*Exercise directions*:
Look through the material below for "When". Copy every line that contains it.

*Dataset extract*:
---
{"formula": "MnSe", "sg": "P4/nmm", "xc": "r²SCAN", "mass per unit volume [g/cc]": 4.49, "E_coh [eV per atom]": 3.78, "experimental value": "MnSe (Fm-3m): cohesive energy 680 kJ/mol (heats of formation); MnSe (cubic, Fm-3m): density 5.59 g/cm³ (288 K)"}
{"formula": "Ce8Re13B12", "sg": "R-3m", "xc": "r²SCAN", "mass per unit volume [g/cc]": 12.90, "energy above the convex hull of competing phases [meV atom⁻¹]": -27, "E_coh [eV per atom]": 6.61, "density of states at the Fermi energy [per eV per atom]": 0.86}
Simulation summary

Compound	Space group	Functional	Remark	Result
CsMnCl₃·2H₂O	Pcca	r²SCAN+U	without LO-TO splitting	top zone-centre optical mode 3554 cm⁻¹
CaFeV(P₂O₇)₂	P1	r²SCAN+U and HSE06	signs depend on the cell's orientation	piezoelectric tensor component e31 -0.58 C/m2; piezoelectric tensor component e32 -0.26 C/m2; piezoelectric tensor component e33 -0.76 C/m2; piezoelectric tensor component e34 0.02 C/m2; piezoelectric tensor component e35 0.31 C/m2; piezoelectric tensor component e36 -0.26 C/m2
First-principles data

When Au2 Pt3 Rh3 Zn4 (I4/mmm) is calculated with DFT (r2SCAN), the heat of formation is -0.3 eV per atom.

When Au2InAlS2Se2 (C2) (-2% biaxial strain in the (010) plane) is calculated with hybrid DFT (HSE06), the computed minimum direct band gap is 2.806 eV.

We ran DFT (r2SCAN) on GeSe2 (Pa-3) (remark: doubtful) and found that its mean density of states in a window of roughly ±0.4 eV centred on E_F is 0.313 states/eV per atom.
---
*Finished exercise*:
When Au2 Pt3 Rh3 Zn4 (I4/mmm) is calculated with DFT (r2SCAN), the heat of formation is -0.3 eV per atom.
When Au2InAlS2Se2 (C2) (-2% biaxial strain in the (010) plane) is calculated with hybrid DFT (HSE06), the computed minimum direct band gap is 2.806 eV.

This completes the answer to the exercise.